Task item » The answer must be every line from the listing that holds the string "below".

Material to process »
Computed values

## monoclinic hafnium oxide (P2_1/c, No. 14), As_O center, O site in a shell of 3 Hf, mean radius 2.08 Å, charge states +3 and +2 with net moments of 0 μB and 1 μB respectively, the +3 state being metastable
DFT (r2SCAN) results
remark: it has rearranged away from the named sites; one charge is never the lowest (negative U); this method missed its lab check
triple donor level (3+/2+) above E_v: 1.78 eV
triple donor level (3+/2+) below E_c: 2.81 eV

## 2H-molybdenum diselenide (P6_3/mmc, No. 194), Ti_Mo center
r2SCAN+rVV10 with HSE06 band edges results
remark: less sure for a partly filled d or f shell; a lower state may be missing; this method missed its lab check
acceptor ionization energy (0/-): 0.34 eV
acceptor level (0/-) below E_c: 1.05 eV

## an adatom of S on free-standing monolayer SnS (puckered)
hybrid DFT (HSE06) results
remark: the defect holds the carrier little better than the perfect sheet does; one charge is never the lowest in HSE06 (negative U); such values missed their lab check
donor level (+/0) above E_v: 0.11 eV
donor ionization energy (+/0): 2.12 eV
(+1/0) charge transition level relative to the vacuum level: -5.10 eV

## zinc-blende SiGe, Co_i center, alloy with ordered site occupancy, spin-only moment 2 μ_B at charge state +1, 3 μ_B at charge state 0
HISS results
remark: this method missed its lab check
donor level (+/0) above E_v: 1.28 eV
donor ionization energy (+/0): 0.07 eV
DFT results

PBEsol ΔSCF on r²SCAN+rVV10 geometries run on distorted form of the adsorbate-free c-TaN(100) surface, Si atom (in C3H9Si; bonded to 3 C, and to N of the surface) of reacted SiMe3(NMe2) (split into C3H9Si (on N) and C2H6N (on Ta)), coverage 0.65 per nm² (remark: its lab check passed, but had no case like this; the thin slab distorts; the surface is metastable, as it has a lower form; the slab is probably too thin, so it may be 0.4 eV off; other products may be lower) finished: Fermi-referenced Si 2p3/2 XPS binding energy calibrated to a single measured peak = 101.29 eV
DFT (r2SCAN) run on HfN (Fm-3m), Ag migration by the interstitial mechanism finished: net atomic charge of Ag from Bader analysis, lowest-energy state = -1.11 e, magnetic moment of Ag in the lowest-energy state = 0.0 μB, ΔV_rel (ground state) = 27.6 Å^3, closest Ag-N contact in the lowest-energy structure = 2.03 angstrom, closest Ag-Hf contact in the lowest-energy structure = 2.44 angstrom
r²SCAN+rVV10 with HSE06 band edges run on orthorhombic germanium monoselenide, ruthenium in an interstitial position (Ruᵢ) (remark: a lower state may be missing; a charge may not be stable) finished: zero-phonon energy for hole capture at a centre of charge -1 = 0.76 eV
LC-ωPBE-D3(BJ)/SMD//B3LYP-D4 run on cleavage of the Si–H bond in the SiGe cluster model Si(GeH₃)₂(OH)–H by HF in aqueous solution, 3 further explicit waters, etchant at 1 mol/L, associative path (remark: this method missed its lab check) finished: activation free energy at 25 °C (largest rise from the reactants or any earlier minimum) = 72.2 kJ/mol, log10 of the per-bond transition state theory rate in s⁻¹ at 25 °C in 1 M etchant = 0.1
r²SCAN-D4//ωB97X-D3(BJ) run on gas-phase dissociative electron attachment e⁻ + OPh → Ph + O⁻, parent molecule: phenoxyl radical (remark: not checked against measurements) finished: minimum energy thermochemically required for the reaction at 0 K = 3.98 eV
HSE06 on r²SCAN geometries run on silicon (Fd-3m, No. 227), Sn substituting for Si at the interstitial-type Frank partial, Burgers vector 1/3⟨111⟩, line along ⟨110⟩, fault plane (111), core structure: 5/7 ring, with every atom fourfold, one defect per 15.4 Å of line (remark: not checked against measurements) finished: most stable charge state at the dislocation core with the Fermi level at mid-gap = 0.00 e, most stable charge state in the bulk with the Fermi level at mid-gap = 0.00 e
scalar-relativistic r²SCAN run on an isolated pair of neutral B and Sr atoms, lowest electronic state found, spin-unrestricted finished: number of spin-up minus spin-down electrons with the atoms 0.9 Å apart = 1, number of spin-up minus spin-down electrons with the atoms 1 Å apart = 1, number of spin-up minus spin-down electrons with the atoms 1.1 Å apart = 1, number of spin-up minus spin-down electrons with the atoms 1.2 Å apart = 1, number of spin-up minus spin-down electrons with the atoms 1.3 Å apart = 1, number of spin-up minus spin-down electrons with the atoms 1.4 Å apart = 1
rev-vdW-DF2//r²SCAN+rVV10 run on AlF₃ (amorphous), reaction AlBr* + F* + HBr(g) → AlBr2* + HF(g) at a top Al atom (originally bonded to 5 F), 1.39 nm² cell (remark: not checked against measurements; one site of one small amorphous model) finished: ligand-uptake reaction energy = 0.48 eV
DFT (r2SCAN) run on interstitial C at the Σ5 (310)[001] symmetric tilt grain boundary in fluorite CoSi2, 1.12 solute atoms per nm² (remark: a lower structure may exist) finished: shortest carbon-silicon distance = 1.89 angstrom, shortest carbon-cobalt distance = 2.10 angstrom, C solute Bader net charge = -2.24 e, increase in normal expansion over the pure, solute-free grain boundary = 0.02 angstrom
harmonic transition-state theory on r²SCAN+rVV10//rev-vdW-DF2 run on CH₃OH* + O* → CH₃O* + OH* step on the (0001) surface of Ru (remark: the same calculation in rev-vdW-DF2 missed its lab check on barriers) finished: log10 of the forward rate constant in site⁻¹ s⁻¹ at 200 °C and unit coverages = 7.8, log10 of the forward rate constant in site⁻¹ s⁻¹ at 300 °C and unit coverages = 8.6, log10 of the forward rate constant in site⁻¹ s⁻¹ at 400 °C and unit coverages = 9.1, log10(k_rev/s⁻¹) at 300 °C, per site at unit coverages = 9.0
r²SCAN+rVV10 on rescaled r²SCAN geometries run on copper dialuminide (I4/mcm, No. 140), hydrogen in an interstitial position (Hᵢ), another low site, H next to 2 Al, 1.40 Å from the nearest ideal Al site (remark: not checked against measurements) finished: ZPE-uncorrected site energy measured from the r2SCAN-preferred hydrogen site (2-fold coordinated by aluminum) = 0.00 eV
hybrid DFT (HSE06) run on lutetium-doped wurtzite AlN (41.7% of cation sites), stress-free, one quasi-random Al28Lu20N48 cell (remark: the same calculation in r2SCAN+rVV10 missed its lab check) finished: electromechanical coupling factor kt² = 19.7 %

Calculated properties

At the r2SCAN+rVV10 level, glassy Si$_{0.51}$Mg$_{0.2}$B$_{0.19}$Al$_{0.1}$O$_{0.694}$N$_{0.641}$ (remark: a learned potential made the glass) shows a mean bond length of 1.779 Å and a formation energy of -1.978 eV/atom.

Simulation summary

Bi1 Sb1 Se3 (Pmn2_1, #31), sheet, 3 layers | HSE06+D3(BJ) | CBM effective mass: 0.24 mₑ
Mo1 O8 V1 W2 (Cmm2, #35), (010) facet, 10.2 Å film | r2SCAN | surface formation energy: 1.38 J/m^2
Ba2IrPtGe (P4/nmm) | r2SCAN | ΔHf: -0.73 eV/atom
PtPdTe2Se2 (Pc), I substituting for Te (next to 1 Pd, 2 Pt and 1 Se), 1 in 8 | PBEsol | cell parameter a: 6.378 Å | cell parameter along the b axis: 6.365 Å | length of lattice vector c: 6.383 Å | mean distance between the dopant and its 4 nearest neighbours: 2.869 Å | ΔV/V (per-atom volumes): 0.926 %
Sn3SbBi3 (P-1), Al substituting for Sn (site 2 of 3), 16.7% Al | HSE06 | density of states within about 0.4 eV of the Fermi energy: 0.431 states/eV per atom
MgHgS2 (Pmn21) | mBEEF | average volume per atom: 24.3 Å³/atom
Fe1 Pt4 (I4/m, #87), (100) facet, 6.1 Å film | PBEsol+SOC | density of states within about 0.2 eV of the Fermi energy: 1.169 states/eV per atom | largest on-site spin moment: 3.241 Bohr magnetons | largest magnitude of the atomic orbital moment μL: 0.069 Bohr magnetons
Mg1 P1 Sn1 (R-3m, #166), (0001) facet, 9.1 Å film | rVV10 | EA: 3.23 eV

- InAl3P3As [Pm, #6]: MS2 hole mass (harmonic mean over directions) 0.403 m_e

{"compound": "tetragonal Fe2As", "space_group": "P4/nmm", "system": "(100) surface, 7.3 Å film", "method": "r²SCAN+rVV10", "work function Φ [eV]": 4.66}
{"compound": "tistarite (Ti₂O₃)", "system": "(0001) surface, 9.3 Å film", "method": "DFT-r2SCAN", "remark": "doubtful: it includes the strain energy of another functional's geometry", "surface energy σ [J/m^2]": 1.84}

Computed values

Crystal; Symmetry; Functional; Remark; Energy of mixing from Ba2BiNbO6 and Sr2BiNbO6 in the I4/m structure [meV/atom]
BaBiNbO6Sr; I-4; GGA-PBEsol; doubtful: the cell and its end members may not have kept one structure; 0.436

DFT results

We ran MS-PBEl on the (110) facet of AgCuLaY (F-43m) (5.1 Å slab) (remark: doubtful: it includes the strain energy of another functional's geometry) and found that its surface energy is 0.85 J/m2.

When the (10-10) facet of Al3Ca3IrSi2 (P-62m) (5.9 Å slab) is calculated with rMS-RPBEl (remark: doubtful: it includes the strain energy of another functional's geometry), the surface energy is 1.09 J/m2.

When the (110) surface of LaNb2O6 (C2/m) (14.7 Å film) is calculated with HSE (remark: doubtful: it includes the strain energy of another functional's geometry), the surface energy is 0.51 J/m2.

When the (010) facet of Ga4ScZr (Imm2) (13.1 Å slab) is calculated with GGA-PBEsol, the surface energy is 1.72 J/m2.

When the (11-20) surface of Ti4SiC2S (P-6m2) (7.7 Å film) is calculated with DFT-LDA (remark: doubtful: it includes the strain energy of another functional's geometry), the surface energy is 2.69 J/m2.

When the (0001) facet of AgAl (P63/m) (9.4 Å slab) is calculated with DFT-LDA (remark: doubtful: it includes the strain energy of another functional's geometry), the surface energy is 0.91 J/m2.

We ran GGA-PBEsol on the (010) facet of Mg2N3Ta (C2/m) (13.9 Å slab) and found that its surface energy is 3.21 J/m2.

We ran GGA-PBEsol on the (11-20) facet of AgCu2Pt (R-3m) (5.4 Å slab) and found that its surface energy is 1.77 J/m2.

When the (010) facet of AgNi3SbSn2 (Cm) (6.2 Å slab) is calculated with r²SCAN, the surface energy is 0.97 J/m2.

Experiment gives TiO2 (anatase, I41/amd) a mean surface energy of 0.74 J/m² (anhydrous surface). We ran Buckingham (force field) on the (110) facet of anatase titanium dioxide (5.3 Å slab) and found that its surface energy is 2.16 J/m2.

We ran PET-OMat-S (machine-learned potential) on the (100) facet of Al3In2N5 (C2) (14.6 Å slab) and found that its surface energy is 2.42 J/m2.

We ran GGA-PBEsol on the (11-20) facet of AuInSb2 (P3m1) (8.6 Å slab) and found that its surface energy is 0.20 J/m2.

Exercise result »
triple donor level (3+/2+) below E_c: 2.81 eV
acceptor level (0/-) below E_c: 1.05 eV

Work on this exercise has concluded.